WHAT TO DO: Write out, word for word, only the lines from the one with "Al17O21N3; P1; S" to the end of the data below.

BEGIN EXCERPTED RECORDS

Output of a DFT surrogate for known or invented materials.

We ran ML-r²SCAN+rVV10 on the single-layer TiS3/VTe2 interface and found that its W_ad (unrelaxed) is 0.31 J/m².
When the single-layer arsenene/Ag (111) interface is calculated with ML-r²SCAN+rVV10, the W_ad (unrelaxed) is 0.83 J/m².
We ran ML-r²SCAN+rVV10 on the single-layer antimonene/Cu (100) interface and found that its W_ad (unrelaxed) is 1.25 J/m².
When the single-layer Sb2Te3/Mo (110) interface is calculated with ML-r²SCAN+rVV10, the W_ad (unrelaxed) is 2.92 J/m².
We ran ML-r²SCAN+rVV10 on the single-layer Bi2Te3/Ni (100) interface and found that its W_ad (unrelaxed) is 2.80 J/m².
When the single-layer GeS/Sn (101) interface is calculated with ML-r²SCAN+rVV10, the W_ad (unrelaxed) is 0.46 J/m².
We ran ML-r²SCAN+rVV10 on the single-layer SnSe2/Mg (0001) interface and found that its W_ad (unrelaxed) is 6.53 J/m².
When the single-layer α-In2Se3 (octahedral In down)/PdTe2 interface is calculated with ML-r²SCAN+rVV10, the W_ad (unrelaxed) is 0.33 J/m².
When the single-layer BiOBr/Au (110) interface is calculated with ML-r²SCAN+rVV10, the W_ad (unrelaxed) is 0.45 J/m².
We ran ML-r²SCAN+rVV10 on the single-layer ZrSe2/VSe2 interface and found that its W_ad (unrelaxed) is 0.27 J/m².
We ran ML-r²SCAN+rVV10 on the single-layer GeS/Ag (100) interface and found that its W_ad (unrelaxed) is 0.82 J/m².
We ran ML-r²SCAN+rVV10 on the single-layer HfS2/Td-WTe2 interface and found that its W_ad (unrelaxed) is 0.25 J/m².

Output of a DFT surrogate for known or invented materials

NbPd₃ [I4/mmm, No. 139], neutral Vac_Pd center, Pd-rich limit by ML-r²SCAN => ΔE_f 2.03 eV
LuScO2I2 [C2/m] by ML-r2SCAN+rVV10 => effective hole mass 0.83 mₑ
Hf₂O₂F₃ [C2/c, No. 15] by ML-r²SCAN => bulk modulus B 166 GPa
YBrCl2 [C2/m] by ML-r2SCAN+rVV10 => predicted band gap E_g 4.64 eV
(101̄7) ScTa₂Nb₃ surface [R3m, No. 160] by an ML model of the study of adsorption in HSE06+D4 (starting from r2SCAN's structures) => S* adsorption energy ΔE_ads (hybrid DFT, HSE06+D4) -3.88 eV
LaNiSiN [P4/nmm] by ML-r²SCAN => predicted band gap E_g 0.00 eV
Li6SeS2 [I4/mmm] by ML-r²SCAN => effective hole mass 1.12 mₑ
YAl₂CrO₆ [C2, No. 5] by ML-r²SCAN => effective hole mass 9.4 mₑ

| Crystal | Symmetry | Case | Method | Remark | Result |
|---|---|---|---|---|---|
| Cs10Te4Se | I4/m | Cs vacancy | ML-DFT-HSE06 | further charges may be stable | E(0/−1) - E$_{VBM}$ 0.69 eV |
| hexagonal tantalum diboride (10$\bar{1}$2)/tetragonal zirconia(001) | - | - | ML-r2SCAN+rVV10 with HSE06 band edges | this method failed a lab check | n-type Schottky barrier 1.21 eV |
| CaC2 | P-3m1 | C and Ca on each other's sites, charge: 0 | ML-DFT-r2SCAN | - | energy required to interchange two atoms on nearby lattice sites 7.29 eV |
| GaHg$_{2}$AgS$_{4}$ | I$\bar{4}$2m, #121 | (102) surface | ML-r2SCAN+rVV10 | - | ionization energy 5.96 eV |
ML estimates for real and hypothetical materials.

formula & space group & theory & result \\
\hline
(110)-oriented Nb6 Sc1 Si2 surface & I4/mmm, no. 139 & ML-r²SCAN & hydrogen adsorption energy calculated with the r²SCAN functional -1.20 eV \\
Ca2 Mg1 Ni4 Pt3 & P3, no. 143 & ML-r²SCAN & ΔE$_f$ -0.45 eV/atom \\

Sr₂RuIn₃Al₄ in P4̄m2; ML-r2SCAN; plasma frequency: 3.84 eV
amorphous Zn54In18Ga16Nb12 oxide; ML-r2SCAN (remark: a learned potential made the glass); static dielectric constant: 15.4
1L-antimonene contacted by Pt (100); ML-r2SCAN+rVV10; unrelaxed work of separation W_sep: 2.43 J m⁻²
Mn₂Fe₂BSb₂ in I4/m, neutral vacancy on the Fe sublattice (VFe), Fe-rich conditions; ML-r2SCAN; E_f: 0.82 eV
a-Sb₃₃Ge₁₅Se₅₂; ML-r2SCAN (remark: a learned potential made the glass); static dielectric constant: 22.6
CsRb₂GeF₇ in P4/mbm, F vacancy (V_{F}) diffusion, ion charge: 1, path: the easiest; ML-HSE06 on a learned potential's paths; activation barrier for hopping: 0.14 eV
K₈Li₈Bi₇InCl₄₀ (11̄1) surface in P1̄; ML-r2SCAN; surface energy per unit area: 0.16 J m⁻²
a-Sb₁₈Te₂₃Si₅₉; ML-r2SCAN (remark: a learned potential made the glass); static dielectric constant: 17.2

compound  symmetry  case  theory  formation energy [eV]
Al8 C9 N3 Ti20  R-3m, rhombohedral  V_N^{0}, nitrogen-rich environment  ML-r2SCAN meta-GGA  4.28
Al1 Cr4 V5  P4/mmm, tetragonal  Va_Al^{0}, aluminum-rich environment  ML-r2SCAN meta-GGA  3.05
Mg5 Se4 Te1  I-4m2, tetragonal  V_Se^{0}, selenium-rich environment  ML-r²SCAN+rVV10  4.55
Cs1 F3 Hg1  Pm-3m, cubic  V_Cs^{0}, cesium-rich environment  ML-r2SCAN meta-GGA  5.71
Hf1 Hg4 Ti3  Fm-3m, cubic  V_Ti^{0}, titanium-rich environment  ML-r2SCAN meta-GGA  0.99
Bi3 Ga5 Ni9 P12 Y6  P-43m, cubic  V_Bi^{0}, bismuth-rich environment  ML-r2SCAN meta-GGA  0.70
Hf3 In4 Pd3 Rh1 Sc1  R3m, rhombohedral  V_Hf^{0}, hafnium-rich environment  ML-r2SCAN meta-GGA  2.54
KNa2MnGa2O6(OH)4  P1  neutral O vacancy, O-rich  ML-r2SCAN meta-GGA  0.13
LaFe2Al20  Fd-3m  neutral La vacancy, La-rich  ML-r2SCAN meta-GGA  2.65
Ba10Al7SnPd3  P213  neutral Al vacancy, Al-rich  ML-r2SCAN meta-GGA  1.29
Zr5CuAg3  P63/mcm  neutral Ag vacancy, Ag-rich  ML-r2SCAN meta-GGA  1.62
Hf7 N8 Ta1  Fm-3m, cubic  V_Ta^{0}, tantalum-rich environment  ML-r2SCAN meta-GGA  -0.07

Compound; Symmetry; Case; Theory; Remark; Result
TiRh2Si2; I4/mmm; (116) surface; ML-r2SCAN; -; work function φ 4.5 eV
LaAgP4O12; P21/c; -; ML-r2SCAN; -; bulk elastic modulus 53 GPa
ZrRu contact to Si(100); -; -; ML-r2SCAN; -; specific interfacial energy 0.6 J/m²
Mg3CdAl8O16(103) slab; P-4m2; -; ML-r2SCAN; -; surface energy γ 1.8 J/m²
β-(Al0.125Ga0.875)2O3–β-Al0.75In0.5Ga0.75O3 heterointerface, strained to β-Al0.25Ga1.75O3 (−201); -; -; an ML model of a dielectric-dependent hybrid+SOC; this method failed a lab check; conduction band step from β-Al0.25Ga1.75O3 to β-Al0.75In0.5Ga0.75O3 0.0 eV
In2W3O12; P213; W-site Pb; an ML model of the study of a defect (r2SCAN, against HSE06's band edges, with one trapped carrier's self-interaction removed); further charges may be stable; ΔH_f of the defect at E_F = E_VBM + E_g/2 in its most favorable growth limit 4.3 eV
CsRb(IO3)2; Pm; -; ML-r2SCAN; -; static ε_r 7
Ac2S3; Pnma; -; ML-r2SCAN; without LO-TO splitting; highest phonon wavenumber at q = 0 (without LO–TO splitting) 297 1/cm
La3Al4Si4; Immm; -; ML-r2SCAN; -; Drude plasma energy ħΩ_p 3.8 eV
monolayer MoSSe (Se side down)/HfTe2 interface; -; -; ML-r2SCAN+rVV10 with HSE06 band edges; this method failed a lab check; electron Schottky barrier 1.2 eV
LaIrAl11; C2/m; -; ML-r2SCAN; -; Drude plasma energy ħΩ_p 5.4 eV
a-SiBON (23.9 at.% Si, 16.6 at.% B, 33.3 at.% O and 26.2 at.% N); -; -; ML-r2SCAN+rVV10; a learned potential made the glass; elastic modulus 106 GPa
Ag3AlS4; I-42m; -; ML-HSE06; -; estimated bandgap 0.0 eV
Li3Sc2TiS6; P-1; -; ML-r2SCAN; -; static ε_r 23
Al17O21N3; P1; S on N's site; ML-r2SCAN with HSE06 band edges; further charges may be stable; (1+/0) CTL above the VBM 4.9 eV
Ba2Ca4Np2Ti2O15; P21; -; ML-r2SCAN; without LO-TO splitting; highest phonon wavenumber at q = 0 (without LO–TO splitting) 769 1/cm
Ir(111)/β-silicon nitride-type Si3N4(10−10); -; -; ML-r2SCAN+rVV10 with HSE06 band edges; -; electron Schottky barrier 4.0 eV
Rb2O(111) covered by ScPt(110); -; -; ML-r2SCAN+rVV10; this method failed a lab check; interface separation energy 0.5 J/m²
Rh3GeB; P4/mbm; -; ML-r2SCAN; -; Drude plasma energy ħΩ_p 2.2 eV
monolayer PtS2 on Al(110); -; -; ML-r2SCAN+rVV10; -; unrelaxed W_sep 1.0 J/m²
W2MoSe3O3; Cmc21; -; ML-HSE06; -; estimated bandgap 1.3 eV
V2TaW; Fm-3m; -; ML-r2SCAN; -; bulk elastic modulus 217 GPa
Ca2ZnMoN4; Pmn21; -; ML-r2SCAN; -; estimated bandgap 2.5 eV
BaSr3O4; Cmmm; Sr-site Sm; ML-HSE06; "further charges may be stable; 4f levels left out"; (1+/0) CTL above the VBM 4.2 eV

* cuspidine-type La4Ga2O9: ML-HSE06 hybrid DFT static dielectric constant 17
* tetragonal Na4TeO5 [I4, #79]: ML-r2SCAN meta-GGA static dielectric constant 8
* Ca4B2RuPb6O15 [Cm]: ML-r2SCAN meta-GGA static dielectric constant 23
* orthorhombic Mg2SbO2(ScO4) [Cmcm, #63]: ML-r2SCAN meta-GGA static dielectric constant 18
* trigonal ordered Ga0.75Al0.25Te0.25Se0.75 [P3m1, #156]: ML-r2SCAN meta-GGA static dielectric constant 9
* orthorhombic lithium silver sulfide LiAgS [Cmme, #67]: ML-r²SCAN and r²SCAN+rVV10 static dielectric constant 9
* Li11Mn8Al9O31 [P1]: ML-r²SCAN+U and HSE06 static dielectric constant 11
* triclinic B26P3 [P-1, #2]: ML-r2SCAN meta-GGA static dielectric constant 8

{"formula": "K2ZrN2", "sg": "Ibam, No. 72", "case": "neutral V_N, nitrogen-rich environment", "xc": "ML-r2SCAN meta-GGA", "ΔEf [eV]": 3.43}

END EXCERPTED RECORDS

ANSWER TO THIS TASK:
Al17O21N3; P1; S on N's site; ML-r2SCAN with HSE06 band edges; further charges may be stable; (1+/0) CTL above the VBM 4.9 eV
Ba2Ca4Np2Ti2O15; P21; -; ML-r2SCAN; without LO-TO splitting; highest phonon wavenumber at q = 0 (without LO–TO splitting) 769 1/cm
Ir(111)/β-silicon nitride-type Si3N4(10−10); -; -; ML-r2SCAN+rVV10 with HSE06 band edges; -; electron Schottky barrier 4.0 eV
Rb2O(111) covered by ScPt(110); -; -; ML-r2SCAN+rVV10; this method failed a lab check; interface separation energy 0.5 J/m²
Rh3GeB; P4/mbm; -; ML-r2SCAN; -; Drude plasma energy ħΩ_p 2.2 eV
monolayer PtS2 on Al(110); -; -; ML-r2SCAN+rVV10; -; unrelaxed W_sep 1.0 J/m²
W2MoSe3O3; Cmc21; -; ML-HSE06; -; estimated bandgap 1.3 eV
V2TaW; Fm-3m; -; ML-r2SCAN; -; bulk elastic modulus 217 GPa
Ca2ZnMoN4; Pmn21; -; ML-r2SCAN; -; estimated bandgap 2.5 eV
BaSr3O4; Cmmm; Sr-site Sm; ML-HSE06; "further charges may be stable; 4f levels left out"; (1+/0) CTL above the VBM 4.2 eV

* cuspidine-type La4Ga2O9: ML-HSE06 hybrid DFT static dielectric constant 17
* tetragonal Na4TeO5 [I4, #79]: ML-r2SCAN meta-GGA static dielectric constant 8
* Ca4B2RuPb6O15 [Cm]: ML-r2SCAN meta-GGA static dielectric constant 23
* orthorhombic Mg2SbO2(ScO4) [Cmcm, #63]: ML-r2SCAN meta-GGA static dielectric constant 18
* trigonal ordered Ga0.75Al0.25Te0.25Se0.75 [P3m1, #156]: ML-r2SCAN meta-GGA static dielectric constant 9
* orthorhombic lithium silver sulfide LiAgS [Cmme, #67]: ML-r²SCAN and r²SCAN+rVV10 static dielectric constant 9
* Li11Mn8Al9O31 [P1]: ML-r²SCAN+U and HSE06 static dielectric constant 11
* triclinic B26P3 [P-1, #2]: ML-r2SCAN meta-GGA static dielectric constant 8

{"formula": "K2ZrN2", "sg": "Ibam, No. 72", "case": "neutral V_N, nitrogen-rich environment", "xc": "ML-r2SCAN meta-GGA", "ΔEf [eV]": 3.43}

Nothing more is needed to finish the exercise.